Problem
Restate word for word the lines of the entries below, starting with the line that holds "Learned estimates of" and ending with the line that holds "Mn3Cd deposited on", and no others.

____________

ML-r²SCAN+rVV10 with HSE06 band edges predicts that In(001)/monolayer MoTe2 (remark: this method failed a lab check) has an n-type Schottky barrier of 0.46 eV.
ML-r²SCAN+rVV10 predicts that CuZn(110)/monolayer MoTe2 has a rigid work of separation of 0.70 J/m².
ML-r²SCAN predicts that lutetium vanadium oxide (Lu3VO7) in C2/m has a high-frequency dielectric constant ε_∞ (r2SCAN) of 4.36.
ML-r²SCAN+rVV10 gives amorphous Ga0.36Si0.36Zn0.28O1.54 (remark: a learned potential made the glass) a Young's modulus E of 81 GPa.
ML-HSEsol predicts that Ge4SeTe3 in R3m has an ion-clamped dielectric constant of 31.7.
ML-HSE06 predicts that rubidium copper fluoride (Rb4Cu3F10) in C2 has an ion-clamped dielectric constant of 2.23.
ML-r²SCAN+D3 predicts that amorphous Si22Se78 (remark: a learned potential made the glass) has a form. energy of -0.23 eV atom⁻¹.
an ML model of a dielectric-dependent hybrid + spin-orbit coupling predicts that β-Al0.5Ga1.5O3/β-Al0.5In0.5GaO3 on β-Al0.75Ga1.25O3(−201) (remark: this method failed a lab check) has a band offset CBM(β-Al0.5In0.5GaO3) − CBM(β-Al0.5Ga1.5O3) of -0.34 eV.
ML-r²SCAN predicts that the (011) surface of Zr5Si2Te2 in Cmce has an E_surf of 1.19 J/m².
ML-r²SCAN+rVV10 predicts that LiZr2RhIrAgSn2 in P-4m2 has a formation energy from the elements of -0.67 eV atom⁻¹.
ML-r²SCAN+rVV10 predicts that Ba2Cu(OH)4F2 in P4mm has a formation energy from the elements of -2.09 eV atom⁻¹.
ML-r²SCAN gives barium hafnium copper antimonide (Ba2Hf3CuSb4) in P-3m1 a bare plasma frequency ω_pl of 2.46 eV.
ML-r²SCAN with HSE06 band edges gives a GdSi2/ZnO(000-1) stack (remark: this method failed a lab check; 4f levels left out) an n-type Schottky barrier of -0.02 eV.
ML-HSE06 gives Ba4CrO15Ti4Tm in Cmmm an ion-clamped dielectric constant of 5.22.
an ML model of a dielectric-dependent hybrid + spin-orbit coupling gives the PbHfxGe1−xO3 (x = 0.75)–KTaO3 heterointerface grown on K0.5Na0.5NbO3(001) (remark: this method failed a lab check) a band offset CBM(KTaO3) − CBM(PbHf0.75Ge0.25O3) of -0.25 eV.
ML-r²SCAN gives amorphous Hf64Nb36 oxide (remark: a learned potential made the glass) a static dielectric constant of 20.3.
ML-r²SCAN with HSE06 band edges gives a Ta5Si3/In2AsP(110) stack (remark: this method failed a lab check) an n-type Schottky barrier of -0.10 eV.
ML-r²SCAN+rVV10 predicts that the (13-3) surface of K3Sc8S12 in C2/m has a workfunction of 2.95 eV.
ML-HSE06 with spin-orbit coupling where it matters, averaged at 300 K, over all directions gives BrCaSbSr in R-3m an average hole effective mass (HSE06) of 1.72 m0.
ML-r²SCAN+rVV10 predicts that a (210) slab of cesium strontium bromide (CsSrBr3) in Pm-3m (from the bulk band edges) has an IP of 6.51 eV.
ML-r²SCAN predicts that SrAm3Sc3Nb2O15 in Imm2 has an electron effective mass of 14.1 m0.
ML-r²SCAN+rVV10 gives Fm-3m YN(100) on Fm-3m TiN(100) (remark: this method failed a lab check) a work of separation W_sep of 1.11 J/m².
ML-r²SCAN+rVV10 gives an isolated W solute atom in Mn in R-3m a ΔH_sol (elemental solute reference) of 0.51 eV.
ML-r²SCAN with HSE06 band edges gives the V_Zr defect in Ce2Ge3O8Se8Zr3 in P6_3 (in the growth that favours it most) (remark: further charges may be stable) a formation energy for E_F in the middle of the band gap of 3.73 eV.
# A fitted model's guesses for real and hypothetical materials (not calculations)

We ran ML-r²SCAN+rVV10 on InBa3Sb3 (P1, No. 1) and found that its spacing of the two lowest CBs is 0.19 eV.

We ran ML-DFT (r2SCAN) on TlLiNaKF6 (C222, No. 21) and found that its spacing of the two lowest CBs is 1.79 eV.

When TlN3H9Cl3 (P-1, No. 2) is calculated with ML-r²SCAN+rVV10, the spacing of the two lowest CBs is 1.67 eV.

We ran ML-DFT (r2SCAN) on IrCrCS2N (P2_1, No. 4) and found that its spacing of the two lowest CBs is 0.12 eV.

When C15H14N2OLu (P-1, No. 2) is calculated with ML-r²SCAN+rVV10, the spacing of the two lowest CBs is 0.20 eV.

When Ni2O3H3Cl (Pnma, No. 62) is calculated with ML-DFT (r2SCAN), the spacing of the two lowest CBs is 0.04 eV.

We ran ML-r²SCAN+rVV10 on HBr (Pm) and found that its spacing of the two lowest CBs is 1.32 eV.

When Cd23H27N3O3S (P1) is calculated with ML-r²SCAN+rVV10, the spacing of the two lowest CBs is 1.47 eV.

When Sn2Ca6NF (Fm-3m, No. 225) is calculated with ML-DFT (r2SCAN), the spacing of the two lowest CBs is 0.00 eV.

When LuNaRb2As2 (Ibam, No. 72) is calculated with ML-r²SCAN+rVV10, the spacing of the two lowest CBs is 0.38 eV.

We ran ML-DFT (r2SCAN) on ReLiO4 (P-1, No. 2) and found that its spacing of the two lowest CBs is 0.00 eV.

We ran ML-r²SCAN+rVV10 on PuBr2Cl6 (C2/c, No. 15) and found that its spacing of the two lowest CBs is 0.06 eV.

We ran ML-DFT (r2SCAN) on TaGaPtO6 (P4_2nm, No. 102) and found that its spacing of the two lowest CBs is 0.35 eV.

When GeS (I4/m, No. 87) is calculated with ML-r²SCAN+rVV10, the spacing of the two lowest CBs is 0.36 eV.

We ran ML-DFT (r2SCAN) on Y2SiNbN5 (Cmc2_1, No. 36) and found that its spacing of the two lowest CBs is 0.64 eV.

When AlScMgS4 (Imma, No. 74) is calculated with ML-DFT (r2SCAN), the spacing of the two lowest CBs is 0.67 eV.

When C28F30N4O4 (P-1) is calculated with ML-r²SCAN+rVV10, the spacing of the two lowest CBs is 0.65 eV.

When ScYB2F12 (Fm-3m, No. 225) is calculated with ML-DFT (r2SCAN), the spacing of the two lowest CBs is 0.01 eV.

We ran ML-r²SCAN+rVV10 on K3Rb3H4Cl6 (I4mm) and found that its spacing of the two lowest CBs is 0.39 eV.

When CaKI3 (P2_1/m, No. 11) is calculated with ML-r²SCAN+rVV10, the spacing of the two lowest CBs is 0.13 eV.

When La3GeSb2Se9 (P2_1/c, No. 14) is calculated with ML-DFT (r2SCAN), the spacing of the two lowest CBs is 0.03 eV.

When ZrGeOF5 (P-1, No. 2) is calculated with ML-DFT (r2SCAN), the spacing of the two lowest CBs is 0.20 eV.

We ran ML-r²SCAN+rVV10 on Se17H16ClNO2 (P-1, No. 2) and found that its spacing of the two lowest CBs is 0.05 eV.

We ran ML-DFT (r2SCAN) on ZnBeZr2N4 (P4_2/mnm, No. 136) and found that its spacing of the two lowest CBs is 0.42 eV.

ML estimates for possibly hypothetical materials (not simulated directly).

[ML-r²SCAN] F6Fe4O9Si2Ti (space group Cmcm): static dielectric constant = 12.4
- Ca23Hf4MoO32 (#65): ML-r2SCAN E_f -3.2 eV per atom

# Surrogate-model predictions for known or invented materials (not first-principles results)

According to ML-r2SCAN+rVV10, the P6/mmm La10Si8O3 (10-10)/P6_3/mmc Co (0001) interface (remark: this method failed a lab check) has an interface separation energy of 2.7 J/m2.

According to ML-r2SCAN+rVV10, Pm-3m SrTiO3(110) on P63/mmc MnTe(0001) (remark: this method failed a lab check) has an interface separation energy of 0.5 J/m2.

At the ML-r2SCAN+rVV10 level, Pa-3 PtAs2(100) on P4/nmm WO3(001) (remark: this method failed a lab check) shows an interface separation energy of 0.6 J/m2.

At the ML-r2SCAN+rVV10 level, the R-3m NaErS2 (10-14)/Cmce P (010) interface (remark: this method failed a lab check) shows an interface separation energy of 0.4 J/m2.

According to ML-r2SCAN+rVV10, Pnnm RuSb2(010) on F-43m InAs(110) (remark: this method failed a lab check) has an interface separation energy of 1.1 J/m2.

At the ML-r2SCAN+rVV10 level, the P6_3mc ZnO (11-20)/P2_1/m ZrS3 (001) interface, coincidence cell 2 (remark: this method failed a lab check) shows an interface separation energy of 0.4 J/m2.

At the ML-r2SCAN+rVV10 level, the P3_121 Se (10-10)/P4_2/mnm SnO2 (110) interface (remark: this method failed a lab check) shows an interface separation energy of 0.5 J/m2.

According to ML-r2SCAN+rVV10, P42/mnm IrO2(110) on Cmcm SnSe(010) (remark: this method failed a lab check) has an interface separation energy of 1.6 J/m2.

At the ML-r2SCAN+rVV10 level, the Pnnm InS (010)/Fm-3m Ni (110) interface, coincidence cell 4 (remark: this method failed a lab check) shows an interface separation energy of 2.5 J/m2.

At the ML-r2SCAN+rVV10 level, I4/m Hf5Te4(110) on Fm-3m DyH2(111) (remark: this method failed a lab check) shows an interface separation energy of 1.1 J/m2.

According to ML-r2SCAN+rVV10, the Fm-3m Pd (100)/Pnma GdGaO3 (100) interface, coincidence cell 2 (remark: this method failed a lab check) has an interface separation energy of 1.5 J/m2.

At the ML-r2SCAN+rVV10 level, the Pnma CaTiO3 (100)/P-3m1 Nd2O3 (01-11) interface (remark: this method failed a lab check) shows an interface separation energy of 1.5 J/m2.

# Neural-network predictions for known or invented materials (not simulated directly)

Compound, Space group, System, Theory, Result
In2MoO5, P1, "O migration by the vacancy mechanism, charge: -2, path: the easiest", ML-HSE06 on a learned potential's paths, migration barrier 0.69 eV
Rh(111) in contact with Zr-terminated CaZrO3(010), -, -, ML-r2SCAN+rVV10 with HSE06 band edges, electron barrier 2.71 eV
YGe3N3, C2, -, ML-PBEsol with spin–orbit coupling, phonon-limited resistivity at 300 K 42.9 μΩ cm
KNaZrSe3, C2/c, at 300 K, ML-r2SCAN+rVV10, isotopically pure lattice thermal conductivity 0.93 W/(m K)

formula, space group, method, shear-wave speed cs [km/s]
Zr2RuZn, R-3m, ML-DFT (r2SCAN), 2.6
Co6NaSe4, P-6m2, ML-DFT (r2SCAN), 2.5
Sn6AuAl2, P-62m, ML-DFT (r2SCAN), 1.17
GdZn, Pbcm, ML-DFT (r2SCAN), 1.9
Ca3Zn2O4Cl2, I4/mmm, ML-DFT (r2SCAN), 3.1
CaLaMg2Au3Te2, P4/nmm, ML-DFT (r2SCAN), 1.7
LaRh3Ge, I4mm, ML-DFT (r2SCAN), 2.2
Sr3CaF8, I4/mmm, ML-DFT (r2SCAN), 3.0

A fitted model's guesses (not first-principles results):

When Sr2ZrO4 (space group P4_2/ncm) is calculated with ML-r2SCAN meta-GGA (remark: without LO-TO splitting), the highest optical phonon frequency at Γ is 763 1/cm.
When Zr9Ta7N24 (space group R-3) is calculated with ML-r2SCAN meta-GGA (remark: without LO-TO splitting), the highest optical phonon frequency at Γ is 791 1/cm.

{"compound": "Y3LaIr4 intermetallic", "space_group": "P4/mmm", "method": "ML-r2SCAN meta-GGA", "interband ε2 (1 eV)": 44}
{"compound": "Ga3Ni4MoW4 intermetallic", "space_group": "Pmc21", "method": "ML-r2SCAN meta-GGA", "interband ε2 (1 eV)": 39}
{"compound": "La2MgIr4Sn3", "space_group": "P-4m2", "method": "ML-r2SCAN meta-GGA", "interband ε2 (1 eV)": 24}
{"compound": "gadolinium platinum gallium silicide (Gd2Pt3GaSi4)", "space_group": "Imma", "method": "ML-r2SCAN meta-GGA", "interband ε2 (1 eV)": 25}
{"compound": "yttrium rhodium silicide (YRh2Si2)", "space_group": "I4/mmm", "method": "ML-r2SCAN meta-GGA", "interband ε2 (1 eV)": 33}
{"compound": "calcium lanthanum palladium phosphide (CaLaPdP)", "space_group": "F-43m", "method": "ML-r2SCAN meta-GGA", "interband ε2 (1 eV)": 16}
{"compound": "Y5RhAl4 intermetallic", "space_group": "P4/mmm", "method": "ML-r2SCAN meta-GGA", "interband ε2 (1 eV)": 23}
{"compound": "Y3Au2Zn4", "space_group": "P-3c1", "method": "ML-r2SCAN meta-GGA", "interband ε2 (1 eV)": 37}
{"compound": "Ba2AgReSc6 intermetallic", "space_group": "Fm-3m", "method": "ML-r2SCAN meta-GGA", "interband ε2 (1 eV)": 25}
{"compound": "barium platinum silicide (Ba2Pt5Si4)", "space_group": "Fmmm", "method": "ML-r2SCAN meta-GGA", "interband ε2 (1 eV)": 25}
{"compound": "hafnium thorium aluminum arsenide (Hf3Th3AlAs2)", "space_group": "P-62m", "method": "ML-r2SCAN meta-GGA", "interband ε2 (1 eV)": 32}
{"compound": "La2IrPdP2", "space_group": "P-6m2", "method": "ML-r2SCAN meta-GGA", "interband ε2 (1 eV)": 28}
{"compound": "Y3Pt8Ni intermetallic", "space_group": "R3m", "method": "ML-r2SCAN meta-GGA", "interband ε2 (1 eV)": 40}
{"compound": "CaNi4Ga3 intermetallic", "space_group": "P4/mmm", "method": "ML-r2SCAN meta-GGA", "interband ε2 (1 eV)": 28}
{"compound": "ScFe2Rh3 intermetallic", "space_group": "P-3m1", "method": "ML-r2SCAN meta-GGA", "interband ε2 (1 eV)": 32}
{"compound": "Ir5Pd2Ru4Pt5 intermetallic", "space_group": "P63/m", "method": "ML-r2SCAN meta-GGA", "interband ε2 (1 eV)": 89}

Learned estimates of DFT results for known or invented materials (not calculations):

Calculations on Y5CPb2Sb in P4/mmm with ML-DFT (r2SCAN) yield a C11 of 142 GPa.
Calculations on Ba4ScCuMo2O12 in P4/mmm, No. 123 with ML-DFT (r2SCAN) yield a C11 of 250 GPa.
With ML-DFT (r2SCAN), we obtain for BiZr3Ru2 in P4/mmm a C11 of 221 GPa.
With ML-r2SCAN+U, we obtain for BaYFeNbO6 in P1, No. 1 a C11 of 237 GPa.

{"compound": "crystalline Mn3Cd deposited on a-ZrO2", "method": "ML-DFT-r2SCAN", "remark": "a learned potential made the glass; this method failed a lab check", "effective work function [eV]": 4.0}
{"compound": "Co2TiSi4O12", "space_group": "P-1", "method": "ML-r2SCAN+U", "shear modulus [GPa]": 51}
{"compound": "NiP3 on CdTe(001)", "method": "ML-DFT-r2SCAN", "interface energy [J/m²]": 0.9}
{"compound": "orthorhombic intermetallic WAlRh", "space_group": "Fdd2", "system": "(010) facet", "method": "ML-DFT-r2SCAN", "surface energy [J/m²]": 2.4}
{"compound": "glassy 26.6B2O3·54.4SiO2·19ZrO2", "method": "ML-r2SCAN+rVV10", "remark": "a learned potential made the glass", "Young's modulus [GPa]": 49}
{"compound": "monoclinic TmCa2AsO6", "space_group": "P2_1/c", "method": "ML-DFT-HSE06", "remark": "4f levels left out", "estimated band gap [eV]": 6.0}
{"compound": "tetragonal Cu4GeP8", "space_group": "I4_1/a", "method": "ML-DFT-r2SCAN", "energy of formation [eV per atom]": -0.1}
{"compound": "TiB2O5", "space_group": "Amm2", "method": "ML-DFT-r2SCAN", "remark": "without LO-TO splitting", "top optical phonon [cm⁻¹]": 1396}
{"compound": "glassy Ge24As18Te39Se19", "method": "ML-r2SCAN+rVV10", "remark": "a learned potential made the glass", "density [g/cm³]": 5.0}
{"compound": "amorphous Al55As45 oxynitride with 33% N", "method": "ML-DFT-r2SCAN", "remark": "a learned potential made the glass", "estimated gap with tail states [eV]": 2.8}
{"compound": "glassy Hf0.66Al0.19Si0.15O0.536N0.913", "method": "ML-r2SCAN with HSE06's shift", "remark": "a learned potential made the glass; this method failed a lab check", "estimated Tauc gap [eV]": 3.4}
{"compound": "orthorhombic niobium carbide (Nb6C)", "space_group": "Fddd", "system": "(102) facet", "method": "ML-DFT-PBEsol", "surface energy [J/m²]": 2.6}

Surrogate-model predictions for real and hypothetical materials.

ML-r2SCAN+U predicts that CoN2Sc (I-42d) has a bulk modulus of 154 GPa.
ML-r2SCAN meta-GGA gives Fe3Os2 (Pnma) a bulk modulus of 238 GPa.
ML-r2SCAN meta-GGA predicts that Ce2N3Zr2 (Cccm) has a bulk modulus of 138 GPa.
ML-r2SCAN meta-GGA predicts that IrO6Pb2 (Pbcn) has a bulk modulus of 108 GPa.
Estimates, from a fitted model

# ML-estimated stiffness coefficient C11 [gigapascals]; ML-estimated highest phonon frequency [meV]; ML-estimated θ_D [K]
Pr0.97La0.03 = 49.2, 15.3, 151
Fe0.83Mn0.17 = 205, 37.7, 443
IrCuO3 = 324, 83.5, 355
tin tetrachloride = 15.8, 49.8, 135
Al5Pr3O12 = 293, 105, 619
BiO = 141, 48.5, 191
Fe0.43Pd0.57 = 241, 31.1, 330
CdY3I11 = 30.5, 23.4, 121
Sc3Ge2 = 202, 37.2, 419
Pt0.02Ir0.98 = 566, 24.6, 403
Pd3Sb3.1Te3.9 = 126, 23.2, 204
Cu2TiMn = 144, 33.5, 375
La1.88Ba0.12CuO4 = 249, 71.2, 409
ordered Cs0.5Rb0.5Br (R-3m) = 32.0, 11.5, 133
Ni2MgLuB2 = 249, 82.2, 429
Cd2Ge = 90, 17.9, 231
Hf15Si4 = 224, 39.1, 286
Mn2.5Mo2.5Si3 = 339, 57.9, 516
Ba2Au (Fd-3m) = 29.2, 11.6, 115
CdNaF3 = 116, 55.8, 326
Ti0.36V0.64 = 161, 37.0, 294
antimony pentafluoride = 34.5, 92.4, 234
Ta10O11 = 487, 46.2, 376
Cs0.02Rb0.98NiBr3 = 32.8, 29.7, 148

Estimates, from a fitted model

compound | ML-estimated energy gap [electron volts]
YbSmV2O8, 3.5
NaSnS$_6$, 2.2
Zn$_{0.71}$Cd$_{0.29}$O, 2.7
CrIn$_2$CoO$_6$, 1.8
rubidium trichloromanganate (RbMnCl$_3$), 5.4
ErTa$_2$BiO$_8$, 3.5
NaMnBO$_3$ (No. 2), 3.9
Sr$_{0.3}$Ca$_{0.7}$Ta$_2$Bi$_2$O$_9$ (No. 36), 4.1
Co2.85Ni0.15O4, 1.4
Li$_{0.75}$K$_{0.25}$Sb$_3$PbS$_6$, 1.6
Dy$_2$Te$_2$O$_7$ (No. 227), 3.5
Ga$_{0.69}$In$_{0.31}$As$_{0.173}$Sb$_{0.827}$, 0.49
Na$_2$Si$_2$Be$_3$S$_8$, 4.2
K2SnI5.47Br0.53, 1.4
Sn$_{0.86}$Zn$_{0.14}$Se, 0.9
Ta$_{0.97}$Hf$_{0.03}$Cl$_{1.02}$, 1.1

| crystal | space group | case | method | work function [eV] |
|---|---|---|---|---|
| Al2Y(103) slab | Imma, no. 74 | - | ML-DFT-r2SCAN | 3.8 |
| Y2NiIr | Fm-3m | (110) surface | ML-DFT-r2SCAN | 3.3 |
Values estimated by a neural network for real and hypothetical materials (not simulated directly)

With ML-r2SCAN meta-GGA, we obtain for Ti4CoC2 (Cmcm) an energy of formation of -0.67 eV per atom.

Estimates from a network trained on simulations for known or invented materials:

When the V–CdTe(001) interface is calculated with ML-r2SCAN, the interfacial energy is 0.66 J m-2.
We ran ML-r2SCAN on the HfSi–AlN(000-1) interface and found that its interfacial energy is 2.31 J m-2.
When the Lu₅Si₃–InGaAs₂(110) interface is calculated with ML-r2SCAN, the interfacial energy is -0.62 J m-2.
When the TaPd₂–Ga₂AsP(110) interface is calculated with ML-r2SCAN, the interfacial energy is 0.68 J m-2.
When HfSn on diamond(110) is calculated with ML-r2SCAN, the interfacial energy is 3.10 J m-2.
When the YNi–β-Ga₂O₃(100) interface is calculated with ML-r2SCAN, the interfacial energy is -4.63 J m-2.
When the Te–AlP(001) interface is calculated with ML-r2SCAN, the interfacial energy is 0.62 J m-2.
We ran ML-r2SCAN on the TiFe–Ge(110) interface and found that its interfacial energy is 0.73 J m-2.
When YZn12 on BeTe(001) is calculated with ML-r2SCAN, the interfacial energy is 0.47 J m-2.
We ran ML-r2SCAN on the Cr₃N–CdSe(10-10) interface and found that its interfacial energy is 1.16 J m-2.
We ran ML-r2SCAN on the PtZn–Si(001) interface, with Ir segregated at the interface and found that its interfacial energy is 0.16 J m-2.
We ran ML-r2SCAN on the MgB₂–c-BN(110) interface and found that its interfacial energy is 3.81 J m-2.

Surrogate-model predictions for materials that may not exist (not first-principles results)

At the ML-r2SCAN+rVV10 with HSE06 band edges level, monolayer GaTe on Pb(111) (remark: this method failed a lab check) shows an n-type barrier height of 0.44 eV.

{"formula": "La-Zn-Fe compound La3Zn4Fe4", "sg": "Immm", "case": "(100) slab", "xc": "ML-r2SCAN", "vacuum work function [eV]": 3.35}
{"formula": "GaAs0.125P0.625Sb0.25/In0.875Ga0.125As0.6875P0.3125 on InP(001)", "xc": "ML-HSE06 + SOC", "remark": "this method failed a lab check", "valence band offset (GaAs0.125P0.625Sb0.25 relative to In0.875Ga0.125As0.6875P0.3125) [eV]": 0.27}
{"formula": "Ag12NiTa3O28", "sg": "P1", "xc": "ML-HSE06", "predicted energy band gap [eV]": 0.99}
{"formula": "amorphous Ge14Sb10S76", "xc": "an ML model of a learned potential", "mass density [g/cm^3]": 2.72}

- amorphous In63Ti16Ca12Al9 oxide: ML-r²SCAN+rVV10 (remark: a learned potential made the glass) E-modulus 106 GPa
- Si66C24H6N4 glass (mass density 2.366 g cm⁻³): ML-r²SCAN+rVV10 (remark: a learned potential made the glass) E-modulus 142 GPa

Estimates, from a fitted model

IIRC the ML-estimated CTE of NaNbS3 is around 20.9 10⁻⁶/K.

Output of a DFT surrogate:

We ran ML-r²SCAN on K3GdF6 (No. 14) and found that its electronic permittivity by r2SCAN is 1.97. We ran ML-r²SCAN on K2Ca3Mg2H12 (R-3m) and found that its electronic permittivity by r2SCAN is 3.50. We ran ML-HSE on CsMnAs (No. 129) and found that its electronic permittivity is 6.97. We ran ML-HSE on Li2Mg2Te3 (No. 63) and found that its electronic permittivity is 4.90. When Rb5Ag6H9F20 (No. 164) is calculated with ML-HSE, the electronic permittivity is 2.23. We ran ML-r²SCAN on SrTi2In2AsO7 (P21) and found that its electronic permittivity by r2SCAN is 5.66. When NaTaCu2SiTe2Se4 (No. 4) is calculated with ML-r²SCAN, the electronic permittivity by r2SCAN is 6.25. When Ba8V2In4Se13S4 (No. 127) is calculated with ML-r2SCAN and r2SCAN+rVV10, the electronic permittivity is 6.06. When Sn3W3O5F14 (No. 79) is calculated with ML-r²SCAN, the electronic permittivity by r2SCAN is 3.21. We ran ML-HSE on LiAlMo4O8 (No. 186) and found that its electronic permittivity is 5.36. We ran ML-r²SCAN on Hf3MoN6 (No. 62) and found that its electronic permittivity is 10.1. We ran ML-r²SCAN on Zn7PdIn16O32 (No. 215) and found that its electronic permittivity by r2SCAN is 4.48. We ran ML-r2SCAN and r2SCAN+rVV10 on KZnAg2C2N (No. 2) and found that its electronic permittivity is 4.84. We ran ML-r2SCAN+U and HSE06 on CsBa9Fe9Mo5O38 (No. 14) and found that its electronic permittivity is 4.75. We ran ML-r²SCAN on Mg4TaNbO9 (No. 2) and found that its electronic permittivity is 3.97. When CdTiO3 (R-3) is calculated with ML-HSE06, on the structure from r2SCAN+U, the electronic permittivity is 4.74. We ran ML-HSE on Mg8Mn9Cu3Bi4O24 (No. 167) and found that its electronic permittivity is 5.04. When CrInWO6 (No. 102) is calculated with ML-r2SCAN+U and HSE06, the electronic permittivity is 5.13. We ran ML-r²SCAN on MgAlInGa6Hg6S19 (No. 146) and found that its electronic permittivity is 6.07. We ran ML-r2SCAN and r2SCAN+rVV10 on KCl (Pm-3m) and found that its electronic permittivity is 2.54. When (H3O)CaF3 (Pnma) is calculated with ML-HSE, the electronic permittivity is 2.07. We ran ML-r²SCAN on LiSiFeO4 (No. 7) and found that its electronic permittivity by r2SCAN is 3.11. We ran ML-HSE on PbMnCl5 (No. 15) and found that its electronic permittivity is 4.40. When BeGaAsTe (I212121) is calculated with ML-HSE, the electronic permittivity is 8.8.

____________

Expected answer
Learned estimates of DFT results for known or invented materials (not calculations):

Calculations on Y5CPb2Sb in P4/mmm with ML-DFT (r2SCAN) yield a C11 of 142 GPa.
Calculations on Ba4ScCuMo2O12 in P4/mmm, No. 123 with ML-DFT (r2SCAN) yield a C11 of 250 GPa.
With ML-DFT (r2SCAN), we obtain for BiZr3Ru2 in P4/mmm a C11 of 221 GPa.
With ML-r2SCAN+U, we obtain for BaYFeNbO6 in P1, No. 1 a C11 of 237 GPa.

{"compound": "crystalline Mn3Cd deposited on a-ZrO2", "method": "ML-DFT-r2SCAN", "remark": "a learned potential made the glass; this method failed a lab check", "effective work function [eV]": 4.0}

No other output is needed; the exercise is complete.